• Problem description: When you reach the line that contains "According to LDA, tetragonal PbCdSe2" in the data below, start reproducing lines exactly, and stop after the line that contains "At the PBE level, orthorhombic".

• Data shown:
——
Calculated properties

We ran Boltzmann equation in the hybrid HSE06 on MoO(SO4) [P21/m] (temperature: 100) (remark: without scattering by spins) and found that its mean lattice thermal conductivity at 100 K by the Boltzmann equation in HSE06 is 11.09 W/(m K), its lattice thermal conductivity in its worst direction at 100 K by the Boltzmann equation in HSE06 is 6.68 W/(m K) and its ratio of the best direction's lattice thermal conductivity to the worst's at 100 K by the Boltzmann equation in HSE06 is 2.31.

According to LDA, orthorhombic CoNiB2 (space group No. 31) has a density of states within about 0.2 eV of the Fermi level of 0.468 states/eV per atom.
According to PBE, Cr3AlB4 (space group Pmmm) has a density of states within about 0.2 eV of the Fermi level of 0.474 states/eV per atom.
According to PBE, hexagonal TaPdGe (space group No. 189) has a density of states within about 0.2 eV of the Fermi level of 0.821 states/eV per atom.
At the PBEsol level, tetragonal Fe2Mn (space group No. 139) (-4.5% uniaxial strain along [110]) (remark: doubtful) shows a density of states within about 0.2 eV of the Fermi level of 1.073 states/eV per atom, a mean Fermi velocity of 3.229 10⁵ m/s, a spin polarisation near the Fermi level of -8.43 %, a largest spin moment on one atom of 1.596 μB, an energy relative to the unstrained cell of 10.31 meV/atom and a uniaxial stress, positive in tension of -6.605 GPa.
According to MS2, cubic In2LiGe (space group No. 216) (remark: doubtful) has a density of states within about 0.2 eV of the Fermi level of 0.538 states/eV per atom and a mean Fermi velocity of 7.940 10⁵ m/s.
According to LDA, tetragonal PbCdSe2 (space group No. 99) has a density of states within about 0.2 eV of the Fermi level of 0.192 states/eV per atom and a mean Fermi velocity of 4.827 10⁵ m/s.
At the PBE level, orthorhombic RuCuAl2 (space group No. 67) shows a density of states within about 0.2 eV of the Fermi level of 0.491 states/eV per atom.
At the PBE level, Co2NiSi6 (space group P-3m1) (-2.4% biaxial strain in the (0001) plane) shows a density of states within about 0.2 eV of the Fermi level of 0.255 states/eV per atom and a mean in-plane stress, positive in tension of -7.612 GPa.
According to optB88-vdW, orthorhombic PtPdGe2 (space group No. 31) (at 5 GPa) has a density of states within about 0.2 eV of the Fermi level of 0.264 states/eV per atom.
At the PBEsol level, tetragonal SnPbGe2 (space group No. 115) (remark: doubtful) shows a density of states within about 0.2 eV of the Fermi level of 0.112 states/eV per atom.
According to LDA, tetragonal V3PdCu3Mg (space group No. 99) (+2.4% biaxial strain in the (001) plane) (remark: doubtful: the average over energy may be far from the value at the Fermi level itself, and can even change the other way) has a density of states within about 0.2 eV of the Fermi level of 0.626 states/eV per atom.
At the r²SCAN level, orthorhombic Ag2CuSn (space group No. 31) (at 12 GPa) shows a density of states within about 0.2 eV of the Fermi level of 0.219 states/eV per atom.
According to LDA, SiC (space group Pmma) has a density of states within about 0.2 eV of the Fermi level of 0.209 states/eV per atom and a mean Fermi velocity of 7.688 10⁵ m/s.
According to LDA, trigonal VS2 (space group No. 164) has a density of states within about 0.2 eV of the Fermi level of 0.655 states/eV per atom and a mean Fermi velocity of 3.585 10⁵ m/s.
At the PBEsol level, Mo7Ag (space group C2/m) shows a density of states within about 0.2 eV of the Fermi level of 0.688 states/eV per atom.
At the PBEsol level, cubic TiMoCo4 (space group No. 216) shows a density of states within about 0.2 eV of the Fermi level of 1.723 states/eV per atom.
——
• Output for this exercise:
According to LDA, tetragonal PbCdSe2 (space group No. 99) has a density of states within about 0.2 eV of the Fermi level of 0.192 states/eV per atom and a mean Fermi velocity of 4.827 10⁵ m/s.
At the PBE level, orthorhombic RuCuAl2 (space group No. 67) shows a density of states within about 0.2 eV of the Fermi level of 0.491 states/eV per atom.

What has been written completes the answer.